### Task goal:
What lines in the entries hold the string "orthorhombic"? List them.

--- Given records Enclosed Below ---

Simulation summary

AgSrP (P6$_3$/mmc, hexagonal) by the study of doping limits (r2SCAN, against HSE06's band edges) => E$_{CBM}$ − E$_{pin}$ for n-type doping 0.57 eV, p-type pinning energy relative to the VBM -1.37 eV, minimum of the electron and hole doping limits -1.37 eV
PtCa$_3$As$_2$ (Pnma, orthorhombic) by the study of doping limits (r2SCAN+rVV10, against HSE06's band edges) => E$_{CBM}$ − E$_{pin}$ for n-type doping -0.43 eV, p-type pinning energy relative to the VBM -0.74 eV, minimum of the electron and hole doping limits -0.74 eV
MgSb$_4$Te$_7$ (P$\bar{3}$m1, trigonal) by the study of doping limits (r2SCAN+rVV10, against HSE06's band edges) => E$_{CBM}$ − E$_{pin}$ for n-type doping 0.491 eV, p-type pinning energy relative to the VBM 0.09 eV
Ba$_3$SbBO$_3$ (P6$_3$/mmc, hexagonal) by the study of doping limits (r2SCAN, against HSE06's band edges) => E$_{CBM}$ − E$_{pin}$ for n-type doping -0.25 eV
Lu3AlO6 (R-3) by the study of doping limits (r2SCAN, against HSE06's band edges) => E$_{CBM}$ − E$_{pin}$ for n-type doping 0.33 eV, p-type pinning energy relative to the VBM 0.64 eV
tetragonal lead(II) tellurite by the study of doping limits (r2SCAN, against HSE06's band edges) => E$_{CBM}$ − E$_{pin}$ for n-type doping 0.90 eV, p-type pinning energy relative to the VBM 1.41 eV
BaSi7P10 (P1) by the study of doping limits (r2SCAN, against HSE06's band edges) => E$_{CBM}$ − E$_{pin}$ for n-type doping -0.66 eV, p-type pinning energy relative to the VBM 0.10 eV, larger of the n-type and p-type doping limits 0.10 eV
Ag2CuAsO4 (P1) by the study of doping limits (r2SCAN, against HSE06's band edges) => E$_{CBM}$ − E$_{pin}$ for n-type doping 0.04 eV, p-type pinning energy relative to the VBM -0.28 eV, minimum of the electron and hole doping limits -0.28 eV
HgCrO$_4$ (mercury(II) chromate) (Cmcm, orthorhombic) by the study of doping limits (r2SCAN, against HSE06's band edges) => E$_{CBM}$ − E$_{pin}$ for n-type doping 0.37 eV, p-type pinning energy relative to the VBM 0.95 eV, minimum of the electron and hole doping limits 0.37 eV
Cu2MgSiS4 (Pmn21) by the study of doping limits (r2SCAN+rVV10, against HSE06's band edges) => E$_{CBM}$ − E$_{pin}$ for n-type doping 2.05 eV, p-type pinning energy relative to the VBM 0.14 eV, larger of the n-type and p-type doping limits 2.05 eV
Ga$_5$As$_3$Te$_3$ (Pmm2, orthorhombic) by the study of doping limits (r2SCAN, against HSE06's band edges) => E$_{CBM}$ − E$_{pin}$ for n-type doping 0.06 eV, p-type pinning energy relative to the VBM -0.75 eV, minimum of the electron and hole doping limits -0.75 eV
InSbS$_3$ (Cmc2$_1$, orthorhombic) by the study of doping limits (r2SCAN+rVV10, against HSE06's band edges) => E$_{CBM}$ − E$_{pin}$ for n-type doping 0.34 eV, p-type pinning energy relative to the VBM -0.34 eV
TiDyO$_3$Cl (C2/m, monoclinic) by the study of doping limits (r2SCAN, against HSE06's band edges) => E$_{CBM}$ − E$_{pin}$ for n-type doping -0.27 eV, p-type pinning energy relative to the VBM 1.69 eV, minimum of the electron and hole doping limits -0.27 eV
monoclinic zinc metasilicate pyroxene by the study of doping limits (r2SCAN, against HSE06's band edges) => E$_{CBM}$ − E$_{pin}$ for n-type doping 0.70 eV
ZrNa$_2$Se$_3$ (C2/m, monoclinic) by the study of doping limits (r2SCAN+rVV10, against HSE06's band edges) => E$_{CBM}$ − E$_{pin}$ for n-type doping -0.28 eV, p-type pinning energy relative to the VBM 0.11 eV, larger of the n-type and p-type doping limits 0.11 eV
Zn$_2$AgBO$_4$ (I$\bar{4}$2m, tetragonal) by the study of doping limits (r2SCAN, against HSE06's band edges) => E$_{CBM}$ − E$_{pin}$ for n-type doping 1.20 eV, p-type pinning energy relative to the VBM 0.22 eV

--- End of Enclosed Given records ---

### Exercise result:
PtCa$_3$As$_2$ (Pnma, orthorhombic) by the study of doping limits (r2SCAN+rVV10, against HSE06's band edges) => E$_{CBM}$ − E$_{pin}$ for n-type doping -0.43 eV, p-type pinning energy relative to the VBM -0.74 eV, minimum of the electron and hole doping limits -0.74 eV
HgCrO$_4$ (mercury(II) chromate) (Cmcm, orthorhombic) by the study of doping limits (r2SCAN, against HSE06's band edges) => E$_{CBM}$ − E$_{pin}$ for n-type doping 0.37 eV, p-type pinning energy relative to the VBM 0.95 eV, minimum of the electron and hole doping limits 0.37 eV
Ga$_5$As$_3$Te$_3$ (Pmm2, orthorhombic) by the study of doping limits (r2SCAN, against HSE06's band edges) => E$_{CBM}$ − E$_{pin}$ for n-type doping 0.06 eV, p-type pinning energy relative to the VBM -0.75 eV, minimum of the electron and hole doping limits -0.75 eV
InSbS$_3$ (Cmc2$_1$, orthorhombic) by the study of doping limits (r2SCAN+rVV10, against HSE06's band edges) => E$_{CBM}$ − E$_{pin}$ for n-type doping 0.34 eV, p-type pinning energy relative to the VBM -0.34 eV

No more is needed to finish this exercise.